● **What to produce**
Scan the data for "competing" and copy the lines it appears in.

● **Data for analysis**

Simulation summary

[r2SCAN+rVV10] SnVO3F (space group No. 4): calculated least direct gap = 0.79 eV
[DFT-r2SCAN] Cs5KAsI3 (space group P21/m): density = 3.54 g/cm³, energy above competing phases = 24 meV/atom, cohesive energy = 2.31 eV/atom
[DFT-HSE06] Na2ZrS3 (space group No. 12): net magnetic moment = 0.00 μB/atom
[r2SCAN+rVV10] Bi2PtO6 (space group No. 163): net magnetic moment = 0.00 μB/atom
[DFT-HSE06] Na3AlF6 (space group P21/c): calculated least direct gap = 9.43 eV
[r2SCAN+U] FeInO3 (space group No. 186): formation energy = -1.79 eV/atom
[r2SCAN+rVV10] Y2ScNi2Bi5 (space group No. 115): energy above competing phases = 25 meV/atom, states at Fermi level = 0.36 per eV per atom
[r2SCAN+U] NiO2 (space group No. 58): calculated least direct gap = 3.03 eV
[DFT-r2SCAN] δ-AlO(OH) (space group No. 31): formation energy = -2.47 eV/atom; vs measured: AlO(OH) (boehmite, Cmcm): formation enthalpy -996.4 kJ/mol (298.15 K)
[r2SCAN+rVV10] AuCAs (space group Pm): volume = 16.4 Å³/atom
[r2SCAN+rVV10] GeSbBr8 (space group No. 2): largest atomic moment = 0.16 μB, magnetisation = 0.00 T
[DFT-r2SCAN] TiC6(0001) (space group No. 166): surface energy = 0.94 J/m2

● **Solution to this problem**
[DFT-r2SCAN] Cs5KAsI3 (space group P21/m): density = 3.54 g/cm³, energy above competing phases = 24 meV/atom, cohesive energy = 2.31 eV/atom
[r2SCAN+rVV10] Y2ScNi2Bi5 (space group No. 115): energy above competing phases = 25 meV/atom, states at Fermi level = 0.36 per eV per atom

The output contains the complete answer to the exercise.